TASK TO COMPLETE:
Please restate exactly what appears in the records below from the first line to the line where "With ML-r²SCAN, we obtain for NbCuGe" is, that line included.

Stored records:
# Surrogate-model predictions for known or invented materials

Calculations on Mn2Ni5Ir9 (P3m1) with ML-r²SCAN yield a K<sub>0</sub> of 274 GPa.
With ML-r²SCAN, we obtain for NbCuGe (P4/nmm) a plasma frequency of 2.45 eV.
Calculations on a (041) slab of BaCuLaSeS<sub>2</sub> (Pbam) (from the bulk band edges) with ML-r²SCAN yield an E<sub>vac</sub> − E<sub>VBM</sub> of 4.37 eV.
With ML-r²SCAN, we obtain for a (0001) slab of BaMn<sub>2</sub> (P6/mmm) an electron work function of 1.99 eV.
With ML-HSE06 + SOC, we obtain for InP/MgS0.875Se0.125 on Ge(110) (remark: this method failed a lab check) a hole barrier from the first layer into the second layer of 2.11 eV.
With ML-r2SCAN with HSE06 band edges, we obtain for antisite N on the S sublattice (NS) in Hf<sub>2</sub>N<sub>2</sub>S (P6<sub>3</sub>/mmc) (remark: further charges may be stable) a (−1/0) charge transition level above the VBM of 0.04 eV.
With ML-r2SCAN with hybrid band edges, we obtain for the a-Ti<sub>0.9</sub>Nb<sub>0.1</sub>O<sub>2.05</sub>/monolayer WS<sub>2</sub> interface (remark: a learned potential made the glass; this method failed a lab check) an electron barrier from the semiconductor into the insulator of -0.02 eV.
With ML-r2SCAN+rVV10 with HSE06 band edges, we obtain for As substituting for S (AsS) in ordered GeSe<sub>0.875</sub>S<sub>0.125</sub> (P-1) (remark: further charges may be stable) a (−1/0) charge transition level above the VBM of 0.14 eV.
With an ML model of the study of a defect (r2SCAN+rVV10, against HSE06's band edges), we obtain for C substituting for N (CN) in Mg<sub>2</sub>GeSiN<sub>4</sub> (Pmn2<sub>1</sub>) (remark: further charges may be stable) a defect formation energy (DFE) with E<sub>F</sub> at the center of the band gap, under defect-favoring growth conditions of 2.40 eV.
Calculations on Mn<sub>5</sub>SbO<sub>4</sub> (Pmma) with ML-r²SCAN yield a formation energy of -1.47 eV atom⁻¹.
With ML-r²SCAN, we obtain for TaRuCo6 (Fm-3m) a K<sub>0</sub> of 216 GPa.
Calculations on melt-quenched amorphous (B<sub>2</sub>O<sub>3</sub>)<sub>0.403</sub>(Al<sub>2</sub>O<sub>3</sub>)<sub>0.21</sub>(SiO<sub>2</sub>)<sub>0.306</sub>(GeO<sub>2</sub>)<sub>0.081</sub> with ML-r2SCAN+rVV10 (remark: a learned potential made the glass) yield a Young's modulus of 49.8 GPa.
With ML-r2SCAN with HSE06 band edges, we obtain for ZrGe2 on AlGaN2(0001) (remark: this method failed a lab check) an electron injection barrier of 1.49 eV.
With ML-HSE06 + SOC, we obtain for the In<sub>0.125</sub>Ga<sub>0.875</sub>As<sub>0.3125</sub>Sb<sub>0.6875</sub>/In<sub>x</sub>Al<sub>1−x</sub>As (x = 0.5625) heterojunction (substrate: InP(001)) (remark: this method failed a lab check) an electron barrier from the first layer into the second layer of -0.10 eV.
With ML-r2SCAN+rVV10, we obtain for a dilute Se impurity in Sb (R-3m) a solution enthalpy referenced to the pure solute element of -0.07 eV.
With ML-r²SCAN, we obtain for NaTaO<sub>3</sub> (Fd-3m) an ε(0) of 83.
Properties predicted by machine learning for possibly hypothetical materials (not simulated directly):

ML-r2SCAN meta-GGA run on Ti3Be/a-ZrO2, with 7 O/nm² at the interface (remark: a learned potential made the glass) finished: work of separation W_sep without relaxation = 3.57 J m⁻²
ML-r2SCAN meta-GGA run on MoSb2O6 [P21] finished: hole eff. mass = 2.43 m0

Approximate values from a learned model for known or invented materials (not first-principles results)

1. NpPa2CdO8 (space group #119): ML-DFT (r2SCAN) hole effective mass m_h* 11.8 mₑ
2. magnesium ferrite (space group #74): ML-r²SCAN+U (remark: without LO-TO splitting) highest-frequency Γ mode without LO–TO splitting 699 1/cm
3. ZnRuMnAg (space group #216): ML-DFT (r2SCAN) Drude plasma frequency 3.81 eV
4. amorphous Sb31In24Te45: ML-r²SCAN+rVV10 (remark: a learned potential made the glass) Young's modulus 27.0 GPa
5. Al0.875Ga0.125P0.125Sb0.875–In0.875Al0.0625Ga0.0625P heterointerface, (001) orientation, at the in-plane lattice constant of InAs: ML-HSE06+SOC (remark: this method failed a lab check) conduction-band offset (In0.875Al0.0625Ga0.0625P minus Al0.875Ga0.125P0.125Sb0.875) -0.76 eV
6. Ag5In3 (space group Amm2), (011) surface: ML-DFT (r2SCAN) specific surface energy 0.67 J m⁻²
7. monolayer InSe on Tl(0001): ML-r²SCAN+rVV10 with HSE06 band edges (remark: this method failed a lab check) n-type Schottky barrier 0.04 eV
8. BeHgSe2 (space group #29), at 300 kelvin: ML-r²SCAN+rVV10 lattice thermal conductivity without isotope scattering 1.24 W/(m·K)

compound & functional & remark & work of separation (WoS) [J m⁻²] \\
\hline
Co2MnSi(110)/Cu3TaS4(110) stack & ML-r²SCAN+rVV10 & this method failed a lab check & 1.53 \\
CaPdF6(01-12)/WSe2(0001) stack & ML-r²SCAN+rVV10 & this method failed a lab check & 0.27 \\
NaCl(100)/trigonal SiO2(01-11) stack, coincidence cell 4 & ML-r²SCAN+rVV10 & this method failed a lab check & 0.71 \\
CaWO4(001)/NaMgAs(001) stack & ML-r²SCAN+rVV10 & this method failed a lab check & 0.40 \\
Pd(111)/NaBr(100) stack & ML-r²SCAN+rVV10 & this method failed a lab check & 0.69 \\
P4/nmm SmSF(001) on C2/m Gd3BiO3(001) & ML-r²SCAN+rVV10 & this method failed a lab check & 0.96 \\
ZnTe(100)/BaAu2P4(111) stack & ML-r²SCAN+rVV10 & this method failed a lab check & 0.85 \\
In(101)/LaCd(111) stack & ML-r²SCAN+rVV10 & this method failed a lab check & 1.94 \\
CuScO2(11-20)/AgGaS2(101) stack & ML-r²SCAN+rVV10 & this method failed a lab check & 1.09 \\
V3Sb(110)/SnTe(110) stack & ML-r²SCAN+rVV10 & this method failed a lab check & 3.24 \\
Ti3AlC(111)/AlN(10-10) stack & ML-r²SCAN+rVV10 & this method failed a lab check & 3.22 \\
ScNi2(111)/MgO(100) stack & ML-r²SCAN+rVV10 & this method failed a lab check & 1.21 \\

* SrPt2ZrAl [I-4m2], neutral Sr vacancy, Sr-rich: ML-DFT-r2SCAN ΔEf 2.91 eV
* tetragonal MgW4Ir5 [P4/mmm], neutral iridium vacancy, Ir-rich regime: ML-DFT-r2SCAN ΔEf 3.05 eV
* tetragonal Ni5Pd4 [I4/mmm], neutral nickel vacancy, Ni-rich regime: ML-DFT-r2SCAN ΔEf 1.07 eV
* Ce2Y13PdAu5 [Cmm2], neutral Y vacancy, Y-rich: ML-DFT-r2SCAN ΔEf 1.51 eV
* tetragonal Sc5Si2Sb2 [I4/mmm], neutral silicon vacancy, Si-rich regime: ML-r2SCAN+rVV10 ΔEf 2.77 eV
* tetragonal Hf9Co4Al3 [P4/mmm], neutral hafnium vacancy, Hf-rich regime: ML-DFT-r2SCAN ΔEf 1.66 eV
* monoclinic LiYBi [P21/m], neutral bismuth vacancy, Bi-rich regime: ML-DFT-r2SCAN ΔEf 3.72 eV
* Y2Bi2O7 [Cm], neutral O vacancy, O-rich: ML-DFT-r2SCAN ΔEf 0.99 eV
* trigonal Rh2Al2Bi [P3m1], neutral bismuth vacancy, Bi-rich regime: ML-r2SCAN+rVV10 ΔEf 1.36 eV
* monoclinic Mg3GaN3 [C2/m], neutral nitrogen vacancy, N-rich regime: ML-r2SCAN+D4 ΔEf 2.77 eV
* orthorhombic KLiWO4·H2O [Pbca], neutral lithium vacancy, Li-rich regime: ML-DFT-r2SCAN ΔEf 6.13 eV
* cubic Y2BeSe4 [Fd-3m], neutral yttrium vacancy, Y-rich regime: ML-r2SCAN+rVV10 ΔEf 8.12 eV
* Mg2Ir3In [P-3m1], neutral Mg vacancy, Mg-rich: ML-DFT-r2SCAN ΔEf 2.93 eV
* monoclinic Ti4Fe2Bi2WO16 [C2], neutral oxygen vacancy, O-rich regime: ML-DFT-r2SCAN ΔEf 4.39 eV
* ThSb3Te4Se [P-31m], neutral Se vacancy, Se-rich: ML-r2SCAN+rVV10 ΔEf 2.85 eV
* Mn3Ge [Fm-3m], neutral Mn vacancy, Mn-rich: ML-DFT-r2SCAN ΔEf 0.28 eV
* orthorhombic Ba3NpN4 [Pmn21], neutral nitrogen vacancy, N-rich regime: ML-DFT-r2SCAN ΔEf 1.69 eV
* hexagonal Zr4Ti2SnP [P-6m2], neutral phosphorus vacancy, P-rich regime: ML-DFT-r2SCAN ΔEf 4.47 eV
* orthorhombic LaPtSi2 [Cmcm], neutral lanthanum vacancy, La-rich regime: ML-DFT-r2SCAN ΔEf 4.89 eV
* monoclinic RbRh5S8 [C2/m], neutral sulfur vacancy, S-rich regime: ML-DFT-r2SCAN ΔEf 2.02 eV
* C4H7N8NaO3 [P-1], neutral O vacancy, O-rich: ML-DFT-r2SCAN ΔEf 2.18 eV
* triclinic Mg6Ta4Cr4Co9O46 [P-1], neutral oxygen vacancy, O-rich regime: ML-r2SCAN+U ΔEf -0.02 eV
* hexagonal ZrTiSbP [P63mc], neutral phosphorus vacancy, P-rich regime: ML-DFT-r2SCAN ΔEf 4.17 eV
* Sr12Sn7GeO20 [P-1], neutral O vacancy, O-rich: ML-r2SCAN+rVV10 ΔEf 4.16 eV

formula	space group	functional	remark	result
triclinic Na7SmP7N15	P1, no. 1	ML-r²SCANh	-	static ε_r 9.9
non-crystalline AlZrNbOx (Al:Zr:Nb = 55:37:8)	-	ML-r²SCAN+rVV10	a learned potential made the glass	mass density 4.35 g/cm^3
AlN (10-10) with a BeAu overlayer	-	ML-r²SCAN with HSE06 band edges	this method failed a lab check	Φ_Bn 2.79 eV
ScAuZr	P63mc	ML-r²SCAN, quasi-harmonic to first order	-	r2SCAN-calculated average linear thermal expansivity at room temperature 9.5 10⁻⁶/K
tetragonal strontium rhodium silicide (SrRh4Si3)	P4/mmm, no. 123	ML-DFT-r2SCAN	-	ω_p 4.30 eV
Fm-3m MgS(100) on R-3m Cs2O(10-14)	-	ML-r²SCAN+rVV10	this method failed a lab check	work per unit area to separate the interface into two free surfaces 0.61 J/m2
GaAs (110) with a MoIr3 overlayer	-	ML-DFT-r2SCAN	-	interface energy per unit area 1.31 J/m2
cubic SrTe (100)/4H SiC (11-20) interface	-	ML-r²SCAN+rVV10 with HSE06 band edges	-	valence band lineup (SrTe measured from SiC) 0.56 eV
LaW2Ge2	I4/mmm	ML-DFT-r2SCAN	-	K_0 143 GPa
non-crystalline Ge–Si–Sb–S (11 at.% Ge, 43 at.% Si, 25 at.% Sb and 21 at.% S)	-	an ML model of a learned potential	-	mass density 3.96 g/cm^3
amorphous Si46Ir38Al16 oxide	-	ML-r²SCAN with HSE06's shift	a learned potential made the glass; this method failed a lab check	estimated Tauc-plot optical bandgap 4.29 eV
cubic Na2S (111)/hexagonal PbI2 (0001) interface	-	ML-r²SCAN+rVV10 with HSE06 band edges	-	valence band lineup (Na2S measured from PbI2) 1.60 eV
monoclinic Mn3Al2CdBr8Cl6	P21/c, no. 14	ML-r²SCAN+U+rVV10	-	estimated band gap 3.72 eV
tetragonal CrSnO(BO3)	I4mm, no. 107	ML-r²SCAN+U and HSE06	-	static ε_r 13.2
amorphous Si56Ta40La4 oxide	-	ML-DFT-r2SCAN	a learned potential made the glass	estimated band gap (tail states included) 4.00 eV
Ca4Ta4GeO16	P42/m	ML-DFT-r2SCAN	without LO-TO splitting	highest-frequency Γ mode without LO–TO splitting 891 cm^-1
Crystal & Symmetry & Case & Functional & Formation energy [eV] \\
\hline
Au$_3$Pt$_2$Ag$_8$ & C2/m & neutral Pt vacancy (V$_{\mathrm{Pt}}$), Pt-rich conditions & ML-r²SCAN & 0.73 \\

| crystal | space group | system | theory | result |
|---|---|---|---|---|
| Rh2NiMgB | P4/mmm, tetragonal | (110)-oriented surface | ML-BEEF-vdW, on RPBE's structures | H adsorption energy (BEEF-vdW) -0.6 eV |
| GaCo4Rh7 | P-1, triclinic | (001)-oriented surface | ML-RPBE | ΔE_H (RPBE) -0.4 eV |
| ordered MgSnSb1.5P0.5 | C2, monoclinic | (131)-oriented surface | ML-RPBE | ΔE_O (RPBE) -0.2 eV |
| TlSi12Ge6As6 | P2_1, monoclinic | (20-1)-oriented surface | ML-DFT-r2SCAN | H adsorption energy (r2SCAN) -0.7 eV |
| AuRh2IrBiY4 | P3m1, trigonal | (11-20)-oriented surface | ML-DFT-r2SCAN | H adsorption energy (r2SCAN) -0.8 eV |
| Mn8Zn3Lu3 | Immm, orthorhombic | (001)-oriented surface | ML-DFT-r2SCAN | adsorption energy of CO calculated with the r²SCAN functional -2.6 eV |
| SrNiGeSeO6 | P1 | (010) surface | an ML model of the study of adsorption in HSE06+D4 (starting from r2SCAN's structures) | ΔE_ads(CO) at the HSE06-D4 level -0.5 eV |
| MgNb2C | P6_3/mmc, hexagonal | (0001)-oriented surface | ML-DFT-r2SCAN | F adsorption energy (r2SCAN) -2.8 eV |
| AlPd5Te2 | I4/mmm, tetragonal | (001)-oriented surface | an ML model of the study of adsorption in HSE06+D4 (starting from r2SCAN's structures) | ΔE_ads(CO) at the HSE06-D4 level -0.2 eV |
| IrRuBaB2 | Pmm2, orthorhombic | (101)-oriented surface | ML-DFT-r2SCAN | Cl adsorption energy (r2SCAN) -2.6 eV |
| CuCoRhGa2 | P4/nmm | (001) surface | ML-RPBE | ΔE_H (RPBE) -0.1 eV |
| Mo3NiZnO8 | C2, monoclinic | (111)-oriented surface | ML-RPBE | ΔE_C (RPBE) 3.5 eV |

compound, symmetry, system, functional, migration barrier [eV]
ScSe, Fm-3m, "interstitial selenium (Se_i) diffusion, path: the easiest", ML-r2SCAN on a learned potential's paths, 0.14
CaZn2O(BO3)2, R-3c, "interstitial calcium (Ca_i) diffusion, ion charge: 2, path: the easiest", ML-HSE06 on a learned potential's paths, 0.61
Cd3ZnO4, Cm, "Cd migration by the interstitial mechanism, charge: 2, path: the easiest", ML-HSE06 on a learned potential's paths, 0.27
TaV2C, C2/m, "C migration by the interstitial mechanism, path: the easiest", ML-r2SCAN on a learned potential's paths, 1.67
1. CaGaInPd2 (Pc, monoclinic): ML-r2SCAN meta-GGA plasma frequency ωp 4.78 eV
2. CoScF5 (C2/c): ML-r2SCAN+U+rVV10 hole effective mass mh* 25.6 m_0
3. BaYScTe4 (P2/m), (111) surface: ML-RPBE RPBE adsorption energy of OH -0.07 eV
4. F3KMg (Pnma, orthorhombic): ML-r2SCAN meta-GGA electron effective mass m* 0.53 m_0
5. amorphous HfO2–Zr3Rh interface: ML-r2SCAN meta-GGA (remark: a learned potential made the glass; this method failed a lab check) effective metal work function 3.49 eV
6. In3PNO2F11 (C2/c): ML-HSE06 hybrid DFT predicted band gap Eg 4.61 eV
7. amorphous SiO2–crystalline TaCdC2 interface: ML-r2SCAN meta-GGA (remark: a learned potential made the glass) rigid work of separation 0.99 J/m^2
8. MgTe/ZnCdTe (Zn content 6.25%) interface (substrate: CdS0.1875Te0.8125(001)): ML-HSE06 + SOC (remark: this method failed a lab check) conduction band offset ΔEc (positive if lower in the first layer) -1.02 eV
9. TiS2(0001)/KBrO3(11-20): ML-r2SCAN+rVV10 with HSE06 band edges valence band offset ΔEv (positive if lower in the substrate) 1.17 eV
10. As2Sn (Pa-3, cubic), single As ↔ Sn site swap, charge: 0: ML-r2SCAN+rVV10 E_f (close antisite pair) 0.83 eV
11. ordered Na3InI0.75Br0.25Cl3 (Pmn21, orthorhombic): ML-r2SCAN+rVV10 (remark: without LO-TO splitting) highest optical phonon frequency at Γ 242 cm⁻¹
12. Mn2BS3I (Ama2), (311) surface: ML-r2SCAN+rVV10 surface energy per unit area 0.42 J/m^2
13. a-Al0.8Si0.15Lu0.05O1.575: ML-r2SCAN with HSE06's shift (remark: a learned potential made the glass; this method failed a lab check) predicted Tauc gap 5.84 eV
14. Nb3Mo on amorphous HfO2 with 2 O/nm² between them: ML-r2SCAN meta-GGA (remark: a learned potential made the glass; this method failed a lab check) effective metal work function 3.89 eV
15. Ag2KNiRh4Zn4 (P2/m, monoclinic): ML-r2SCAN meta-GGA compression modulus 71 GPa
16. CrO6RhTe (P42nm, tetragonal): ML-r2SCAN+U hole effective mass mh* 5.6 m_0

an ML model of a learned potential predicts that a-Sc2O3-SiO2-Al2O3 (molar ratio 30.1:52.9:16.9) has a mass density ρ_m of 2.99 g/cm^3.
ML-r2SCAN+rVV10 gives the VSe2/BiOBr monolayer contact a W_ad (unrelaxed) of 0.24 J m-2.
ML-r2SCAN gives gallium in copper at 500 K a grain-boundary segregation free energy ΔG_seg of -0.23 eV.
ML-r2SCAN gives the (20-1) surface plane of monoclinic AgKRbAs [P21/m, no. 11] a surface energy γ of 0.28 J m-2.
ML-r2SCAN+rVV10 with HSE06 band edges predicts that Fm-3m SrF2(111) on Aea2 Si2CN4(100) has a VBM of SrF2 relative to Si2CN4 of -3.12 eV.
ML-r2SCAN+rVV10 gives an α-Ga(001)/monoclinic Y2Si2O7(010) junction (remark: this method failed a lab check) an ideal work of separation (W_sep) of 1.13 J m-2.
ML-r2SCAN+U gives AlRhF6 [Pn-3m] a predicted bandgap of 2.37 eV.
ML-r2SCAN gives orthorhombic Co4AlNb3DyB11 [Cmcm, no. 63] a shear modulus G of 186 GPa.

Neural-network predictions for possibly hypothetical materials.

Q: What does ML-r²SCAN+SOC give for CuSb2 [No. 14]?
A: The spin-splitting energy ΔE (VB) is 0.00 meV.

Q: What does ML-r²SCAN give for InUZn4 [I41/amd]?
A: The magnetic energy difference ΔE = E_other − EFM (lowest-energy other order) is -51 meV per magnetic atom.

Q: What does ML-r²SCAN+rVV10 give for Ca9Sc4Sb5Te6 [No. 87]?
A: The quasi-static Q_LSPR (−ε1/ε2) at 633 nm is 0.02.

Task: estimate the ML-r²SCAN+rVV10 result for glassy Si20Sb39Te41 (at.%) (remark: a learned potential made the glass).
Answer: mean coordination number 2.9

Task: estimate the ML-r²SCAN shifted to the HSE06 gap result for K4Zn6Ru2O13 [No. 58].
Answer: birefringence Δn at 589 nm 0.241

Q: What does ML-HSE give for RbNaZn2As2 [No. 164]?
A: The estimated minimum direct band gap is 1.12 eV.

Task: estimate the ML-r²SCAN result for ScCoTe4 [P2/m].
Answer: imaginary dielectric function ε2 (interband only) at 2 eV 13.9

Task: estimate the ML-r²SCAN result for MnCo5Ga4 [Fm-3m].
Answer: Young's modulus 234 GPa

Q: What does ML-r²SCAN+SOC give for C14H16N14Zn [C2/m]?
A: The spin-splitting coefficient αCB is 0.0000 eV Å.

Task: estimate the ML-r²SCAN+SOC result for InAsO3 [Pnma].
Answer: bandgap (r2SCAN, SOC included) 2.66 eV

Q: What does ML-r²SCAN+rVV10 with HSE06 band edges give for a film of tetragonal InGaSb2(100) [zincblende (110)] on cubic C(100)?
A: The conduction-band offset (InGaSb2 minus C) is -4.22 eV.

Task: estimate the ML-r²SCAN result for Pt8InTe2 [No. 12].
Answer: spectral reflectance R(λ) at 650 nm 63.1 %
# Values estimated by a neural network (not simulated directly)

| Formula | Theory | Remark | Separation work [J/m2] |
|---|---|---|---|
| Xe(100) [Fm-3m] covered by TaMoN(001) [P4/nmm] | ML-r²SCAN+rVV10 | this method failed a lab check | 0.20 |
| MgMoN2(10-10) [P6_3/mmc] covered by PrBr3(10-10) [P6_3/m] | ML-r²SCAN+rVV10 | this method failed a lab check | 0.38 |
# Learned estimates of DFT results for known or invented materials (not simulated directly)

[ML-HSE] Sr2Sn (space group Pnma), Sn vacancy (remark: further charges may be stable): transition level above valence band (+1/0) = 0.55 eV
[ML-HSE] Bi3W4P3S8 (space group P3), Mg on the Bi site (remark: further charges may be stable): transition level above valence band (+1/0) = 0.17 eV
[ML-r2SCAN+rVV10 with HSE06 band edges] Ba2TiS4 (space group P21/m), Nb on the Ti site (remark: further charges may be stable): transition level above valence band (+1/0) = 2.53 eV
[ML-r2SCAN with HSE06 band edges] SrGeTeO6 (space group P-31c), V on Ge's site (remark: further charges may be stable): transition level above valence band (+1/0) = 2.52 eV
[ML-HSE] Na3GaP2 (space group Ibam), S on the P site (remark: further charges may be stable): transition level above valence band (+1/0) = 1.63 eV
[ML-HSE] Sr3SiO (space group Pnma), La on the Sr site (remark: further charges may be stable): transition level above valence band (+1/0) = 0.69 eV
[ML-HSE] Ba2ZnP2 (space group Cmc21), Zn self-interstitial (remark: further charges may be stable): transition level above valence band (+1/0) = 0.96 eV
[ML-r2SCAN with HSE06 band edges] MgSeO3 (space group Pnma), F on O's site (remark: further charges may be stable): transition level above valence band (+1/0) = 2.44 eV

EXPECTED ANSWER:
# Surrogate-model predictions for known or invented materials

Calculations on Mn2Ni5Ir9 (P3m1) with ML-r²SCAN yield a K<sub>0</sub> of 274 GPa.
With ML-r²SCAN, we obtain for NbCuGe (P4/nmm) a plasma frequency of 2.45 eV.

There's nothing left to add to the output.